About this exercise
Only the lines below from the one containing "I-43d Sc4C3(110) on" to the one containing "separation & 0.97 \\" should be repeated, both included and unchanged.
▼▼▼
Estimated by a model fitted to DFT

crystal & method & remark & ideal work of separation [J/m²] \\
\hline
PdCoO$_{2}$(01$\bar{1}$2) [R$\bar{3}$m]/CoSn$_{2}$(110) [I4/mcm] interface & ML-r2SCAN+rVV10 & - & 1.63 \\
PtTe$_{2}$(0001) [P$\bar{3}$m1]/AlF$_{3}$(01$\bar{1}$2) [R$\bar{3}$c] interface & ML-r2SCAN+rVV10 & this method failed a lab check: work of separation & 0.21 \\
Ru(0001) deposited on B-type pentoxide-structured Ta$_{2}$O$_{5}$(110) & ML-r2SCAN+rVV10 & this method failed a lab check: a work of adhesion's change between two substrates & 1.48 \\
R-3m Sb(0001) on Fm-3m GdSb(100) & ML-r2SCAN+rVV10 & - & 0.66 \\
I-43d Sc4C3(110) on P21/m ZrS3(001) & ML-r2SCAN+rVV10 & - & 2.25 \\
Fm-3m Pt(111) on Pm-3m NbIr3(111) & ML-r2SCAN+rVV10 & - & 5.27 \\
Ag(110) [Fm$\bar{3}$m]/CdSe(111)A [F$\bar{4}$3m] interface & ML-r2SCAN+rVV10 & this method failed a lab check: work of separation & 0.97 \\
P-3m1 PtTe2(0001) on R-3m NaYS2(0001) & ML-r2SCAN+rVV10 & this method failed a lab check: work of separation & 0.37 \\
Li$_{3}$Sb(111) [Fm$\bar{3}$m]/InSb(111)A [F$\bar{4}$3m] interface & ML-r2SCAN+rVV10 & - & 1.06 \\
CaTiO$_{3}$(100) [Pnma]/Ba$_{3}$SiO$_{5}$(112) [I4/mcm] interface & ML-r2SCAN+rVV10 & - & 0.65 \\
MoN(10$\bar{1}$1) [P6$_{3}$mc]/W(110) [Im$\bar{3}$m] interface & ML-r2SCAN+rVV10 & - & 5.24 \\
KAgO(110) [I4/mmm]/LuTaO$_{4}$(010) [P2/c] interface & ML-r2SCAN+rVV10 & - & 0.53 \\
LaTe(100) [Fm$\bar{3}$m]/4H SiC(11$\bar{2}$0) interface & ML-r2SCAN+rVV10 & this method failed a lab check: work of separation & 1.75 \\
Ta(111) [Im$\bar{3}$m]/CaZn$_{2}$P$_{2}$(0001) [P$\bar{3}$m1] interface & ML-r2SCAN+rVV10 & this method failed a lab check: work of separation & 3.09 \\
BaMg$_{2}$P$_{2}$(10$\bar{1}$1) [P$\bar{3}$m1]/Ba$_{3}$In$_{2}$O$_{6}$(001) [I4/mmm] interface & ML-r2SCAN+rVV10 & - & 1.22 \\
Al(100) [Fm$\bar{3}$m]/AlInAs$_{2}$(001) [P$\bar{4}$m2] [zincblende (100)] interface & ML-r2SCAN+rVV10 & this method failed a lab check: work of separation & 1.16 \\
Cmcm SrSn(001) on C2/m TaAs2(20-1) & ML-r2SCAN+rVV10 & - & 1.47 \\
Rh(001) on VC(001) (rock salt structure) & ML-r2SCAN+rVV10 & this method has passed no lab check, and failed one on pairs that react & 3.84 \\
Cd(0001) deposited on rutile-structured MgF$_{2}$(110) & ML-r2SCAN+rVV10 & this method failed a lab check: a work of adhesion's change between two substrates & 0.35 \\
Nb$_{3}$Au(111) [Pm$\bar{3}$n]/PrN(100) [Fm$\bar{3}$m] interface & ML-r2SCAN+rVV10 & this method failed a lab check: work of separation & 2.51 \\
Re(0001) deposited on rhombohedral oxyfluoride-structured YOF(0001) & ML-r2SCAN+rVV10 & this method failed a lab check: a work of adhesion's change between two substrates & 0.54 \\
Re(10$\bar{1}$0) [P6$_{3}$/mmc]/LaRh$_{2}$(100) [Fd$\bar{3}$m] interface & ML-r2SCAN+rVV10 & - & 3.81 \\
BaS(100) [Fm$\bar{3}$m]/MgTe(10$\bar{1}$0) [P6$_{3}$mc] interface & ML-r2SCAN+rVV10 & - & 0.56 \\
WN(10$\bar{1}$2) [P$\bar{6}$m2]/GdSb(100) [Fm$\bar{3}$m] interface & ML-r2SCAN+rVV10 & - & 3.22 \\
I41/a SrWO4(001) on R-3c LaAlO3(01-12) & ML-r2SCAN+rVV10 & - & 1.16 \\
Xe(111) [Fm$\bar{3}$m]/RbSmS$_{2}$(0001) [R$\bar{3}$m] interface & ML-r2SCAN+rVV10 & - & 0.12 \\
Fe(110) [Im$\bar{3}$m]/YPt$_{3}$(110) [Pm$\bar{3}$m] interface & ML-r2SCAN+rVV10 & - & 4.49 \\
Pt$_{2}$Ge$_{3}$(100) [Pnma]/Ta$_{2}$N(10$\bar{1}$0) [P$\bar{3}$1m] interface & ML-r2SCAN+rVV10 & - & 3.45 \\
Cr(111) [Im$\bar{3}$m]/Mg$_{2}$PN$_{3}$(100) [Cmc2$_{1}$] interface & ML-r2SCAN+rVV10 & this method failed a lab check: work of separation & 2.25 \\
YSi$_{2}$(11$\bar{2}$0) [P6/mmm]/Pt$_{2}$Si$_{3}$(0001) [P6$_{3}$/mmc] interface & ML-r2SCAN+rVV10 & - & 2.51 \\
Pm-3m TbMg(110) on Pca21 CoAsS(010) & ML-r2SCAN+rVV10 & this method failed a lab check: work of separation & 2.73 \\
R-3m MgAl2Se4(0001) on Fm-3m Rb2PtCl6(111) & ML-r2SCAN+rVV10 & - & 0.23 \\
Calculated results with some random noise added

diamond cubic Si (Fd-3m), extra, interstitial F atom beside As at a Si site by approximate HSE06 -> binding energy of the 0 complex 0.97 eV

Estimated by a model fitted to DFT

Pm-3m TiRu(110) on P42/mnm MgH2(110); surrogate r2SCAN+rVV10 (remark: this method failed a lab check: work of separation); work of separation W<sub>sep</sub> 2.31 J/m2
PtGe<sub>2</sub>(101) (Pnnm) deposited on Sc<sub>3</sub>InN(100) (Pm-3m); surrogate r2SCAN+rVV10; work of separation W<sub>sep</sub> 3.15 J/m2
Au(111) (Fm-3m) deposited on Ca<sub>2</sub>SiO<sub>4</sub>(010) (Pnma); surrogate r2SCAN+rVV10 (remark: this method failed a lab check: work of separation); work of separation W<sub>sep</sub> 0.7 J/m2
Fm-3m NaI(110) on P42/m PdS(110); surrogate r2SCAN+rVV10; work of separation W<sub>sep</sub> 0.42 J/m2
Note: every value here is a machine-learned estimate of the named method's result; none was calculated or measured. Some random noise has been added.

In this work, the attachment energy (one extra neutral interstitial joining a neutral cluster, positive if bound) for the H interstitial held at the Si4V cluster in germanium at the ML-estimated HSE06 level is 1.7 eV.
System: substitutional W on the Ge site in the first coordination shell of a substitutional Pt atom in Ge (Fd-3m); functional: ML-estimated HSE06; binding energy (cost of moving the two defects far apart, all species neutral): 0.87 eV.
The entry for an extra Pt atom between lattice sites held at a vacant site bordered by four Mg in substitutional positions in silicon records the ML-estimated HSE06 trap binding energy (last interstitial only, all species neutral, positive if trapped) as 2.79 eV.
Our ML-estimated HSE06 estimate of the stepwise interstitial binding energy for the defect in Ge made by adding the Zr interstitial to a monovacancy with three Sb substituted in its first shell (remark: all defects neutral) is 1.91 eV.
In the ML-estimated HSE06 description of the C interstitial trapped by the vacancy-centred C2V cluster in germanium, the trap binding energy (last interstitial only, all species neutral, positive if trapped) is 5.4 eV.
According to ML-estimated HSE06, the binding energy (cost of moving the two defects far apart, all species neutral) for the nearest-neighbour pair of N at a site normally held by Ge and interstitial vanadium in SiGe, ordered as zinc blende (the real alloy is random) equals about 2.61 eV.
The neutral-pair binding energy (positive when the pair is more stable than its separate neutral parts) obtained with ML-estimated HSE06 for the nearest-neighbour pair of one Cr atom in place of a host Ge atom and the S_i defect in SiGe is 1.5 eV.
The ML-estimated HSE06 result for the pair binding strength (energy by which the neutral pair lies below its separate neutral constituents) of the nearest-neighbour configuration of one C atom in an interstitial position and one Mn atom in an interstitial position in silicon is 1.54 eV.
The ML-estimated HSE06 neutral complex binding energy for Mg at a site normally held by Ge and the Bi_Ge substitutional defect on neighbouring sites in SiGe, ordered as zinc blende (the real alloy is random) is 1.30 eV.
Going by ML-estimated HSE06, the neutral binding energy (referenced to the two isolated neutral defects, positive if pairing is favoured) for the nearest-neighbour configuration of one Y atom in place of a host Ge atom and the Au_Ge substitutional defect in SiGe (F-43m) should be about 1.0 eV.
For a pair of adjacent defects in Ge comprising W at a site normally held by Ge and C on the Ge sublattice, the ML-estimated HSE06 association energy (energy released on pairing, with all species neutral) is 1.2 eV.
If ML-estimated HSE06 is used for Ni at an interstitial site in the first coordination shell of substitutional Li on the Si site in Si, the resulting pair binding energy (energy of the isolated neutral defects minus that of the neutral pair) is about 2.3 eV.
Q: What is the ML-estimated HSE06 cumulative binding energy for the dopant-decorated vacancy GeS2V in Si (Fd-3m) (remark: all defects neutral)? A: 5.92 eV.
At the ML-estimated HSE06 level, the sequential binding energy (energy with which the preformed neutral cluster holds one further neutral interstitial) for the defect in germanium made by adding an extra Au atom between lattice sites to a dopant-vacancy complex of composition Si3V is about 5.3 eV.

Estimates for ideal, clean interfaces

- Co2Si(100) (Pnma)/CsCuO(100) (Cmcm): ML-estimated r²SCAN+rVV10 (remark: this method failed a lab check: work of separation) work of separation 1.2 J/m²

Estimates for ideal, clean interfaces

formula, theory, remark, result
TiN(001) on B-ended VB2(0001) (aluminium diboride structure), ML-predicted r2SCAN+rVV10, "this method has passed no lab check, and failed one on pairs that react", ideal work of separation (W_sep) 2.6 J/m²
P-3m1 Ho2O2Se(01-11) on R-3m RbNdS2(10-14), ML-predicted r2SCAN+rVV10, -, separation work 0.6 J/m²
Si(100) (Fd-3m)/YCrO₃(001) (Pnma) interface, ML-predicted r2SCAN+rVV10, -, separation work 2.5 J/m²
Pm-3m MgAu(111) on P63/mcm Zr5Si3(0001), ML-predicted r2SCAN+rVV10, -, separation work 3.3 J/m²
▲▲▲
Exercise response
I-43d Sc4C3(110) on P21/m ZrS3(001) & ML-r2SCAN+rVV10 & - & 2.25 \\
Fm-3m Pt(111) on Pm-3m NbIr3(111) & ML-r2SCAN+rVV10 & - & 5.27 \\
Ag(110) [Fm$\bar{3}$m]/CdSe(111)A [F$\bar{4}$3m] interface & ML-r2SCAN+rVV10 & this method failed a lab check: work of separation & 0.97 \\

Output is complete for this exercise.